• **Work order**: Once the line containing "with 22% N." is found in the entries below, restate it and each following line word for word, stopping after the line containing "Estimates, from a fitted model".

Records contained in a dataset:
******************************

Q: What does an ML model of a learned potential give for amorphous Ge16Si7Te69Se8?
A: The density is 5.03 g/cm³.

Q: What does an ML model of a learned potential give for amorphous Te-As-Ni (17 at.% As and 8 at.% Ni, balance Te)?
A: The density is 5.56 g/cm³.

Q: What does an ML model of a learned potential give for amorphous Mg51Al49 oxynitride with 36% N?
A: The density is 2.91 g/cm³.

Task: estimate the ML model of a learned potential result for amorphous Te-Ge-S (37 at.% Ge and 10 at.% S, balance Te).
Answer: density 5.02 g/cm³

Task: estimate the ML model of a learned potential result for amorphous Si14Se76Te10.
Answer: density 3.90 g/cm³

Task: estimate the ML model of a learned potential result for amorphous Si15.1La14.7Al11O40.3N19.
Answer: density 4.40 g/cm³

Task: estimate the ML model of a learned potential result for amorphous Ga25Y15.9Al2.2O41.6N15.4.
Answer: density 4.67 g/cm³

Q: What does an ML model of a learned potential give for amorphous strontium gallium aluminum titanium oxide (Sr0.39Ga0.33Al0.16Ti0.12O1.365)?
A: The density is 4.08 g/cm³.

Task: estimate the ML model of a learned potential result for amorphous Si18.5Y14.2Ti3.6O59.8N3.8.
Answer: density 3.64 g/cm³

Task: estimate the ML model of a learned potential result for amorphous Si-Mg-O (cation ratio Si:Mg = 76:24).
Answer: density 2.33 g/cm³

Q: What does an ML model of a learned potential give for amorphous As35Sb20Ge5S40?
A: The density is 3.99 g/cm³.

Q: What does an ML model of a learned potential give for amorphous S-Ga-Ge (15 at.% Ga and 5 at.% Ge, balance S)?
A: The density is 2.44 g/cm³.

Task: estimate the ML model of a learned potential result for amorphous Al48Si36Y16 oxide.
Answer: density 3.03 g/cm³

Q: What does an ML model of a learned potential give for amorphous Ga20Ge9Te51S20?
A: The density is 4.86 g/cm³.

Q: What does an ML model of a learned potential give for amorphous As44S56?
A: The density is 3.06 g/cm³.

Task: estimate the ML model of a learned potential result for amorphous Ge20Ga14S40Te26.
Answer: density 4.06 g/cm³

Q: What does an ML model of a learned potential give for amorphous Se-Ge-Ga-Si (34 at.% Ge, 25 at.% Ga and 5 at.% Si, balance Se)?
A: The density is 4.66 g/cm³.

Task: estimate the ML model of a learned potential result for amorphous Al36La29As23Y12 oxide.
Answer: density 4.58 g/cm³

Task: estimate the ML model of a learned potential result for amorphous silicon lanthanum titanium oxide (Si0.46La0.39Ti0.15O1.805).
Answer: density 4.27 g/cm³

Q: What does an ML model of a learned potential give for amorphous Si27.5Ta6.2Sc2.9O39.9N23.4?
A: The density is 3.74 g/cm³.

Q: What does an ML model of a learned potential give for amorphous S-Si (8 at.% Si, balance S)?
A: The density is 1.90 g/cm³.

Task: estimate the ML model of a learned potential result for amorphous Si34.4Al3.4O38.5N23.6.
Answer: density 2.64 g/cm³

Q: What does an ML model of a learned potential give for amorphous Si83Y17 oxide?
A: The density is 2.64 g/cm³.

Task: estimate the ML model of a learned potential result for amorphous Si68Y21Al11 oxynitride with 22% N.
Answer: density 3.16 g/cm³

# Predictions of a model fitted to DFT for real and hypothetical materials (not calculations)

According to ML-r2SCAN with HSE06 band edges, Y on Ba's site in Ba2Sn in Pnma (remark: further charges may be stable) has a (1+/0) charge transition level above the VBM of 0.31 eV. According to ML-PBE0, K3O3PSe in P21/m has a high-frequency relative permittivity of 2.52. According to ML-GGA-PBEsol, Zn2Ge2Mo3N8 in P63/mmc has an estimated band-gap energy of 0.10 eV. According to ML-HSE, LaO6TaTe in P-1 has a static ε_r of 17.5.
Estimates, from a fitted model

For each compound: ML-estimated formation energy [eV atom⁻¹]; ML-estimated volume per atom V₀ [Å³]; ML-estimated Debye temperature [kelvin]; ML-estimated shear modulus [GPa]; ML-estimated thermal conductivity κ [W/(m K)]
InTbNi2 | -0.44, 17.5, 273, 42.7, 25
W2Al (Fd-3m) | -0.07, 15.3, 405, 131, 26
AgBrO2F2 | -0.55, 15.7, 165, 7.8, 0.52
TbNaO2 | -3.1, 14.0, 430, 58, 4.6
SrNiB2MoF14 | -2.9, 13.2, 305, 17.5, 1.5
SnZr2O6 | -3.2, 11.8, 583, 98, 12
Mo2.4Pt0.6 | -0.09, 15.4, 355, 98, 17
TiMn | -0.27, 14.0, 434, 61, 23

# Output of a DFT surrogate (not simulated directly)

crystal  symmetry  theory  remark  highest zone-center phonon frequency [cm⁻¹]
Cr₂TcAsO₆  P2  ML-r2SCAN+U  without LO-TO splitting  717
CsAg2PSe3S  Ama2  ML-r2SCANh  without LO-TO splitting  506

******************************

• **Output of the task**:
Task: estimate the ML model of a learned potential result for amorphous Si68Y21Al11 oxynitride with 22% N.
Answer: density 3.16 g/cm³

# Predictions of a model fitted to DFT for real and hypothetical materials (not calculations)

According to ML-r2SCAN with HSE06 band edges, Y on Ba's site in Ba2Sn in Pnma (remark: further charges may be stable) has a (1+/0) charge transition level above the VBM of 0.31 eV. According to ML-PBE0, K3O3PSe in P21/m has a high-frequency relative permittivity of 2.52. According to ML-GGA-PBEsol, Zn2Ge2Mo3N8 in P63/mmc has an estimated band-gap energy of 0.10 eV. According to ML-HSE, LaO6TaTe in P-1 has a static ε_r of 17.5.
Estimates, from a fitted model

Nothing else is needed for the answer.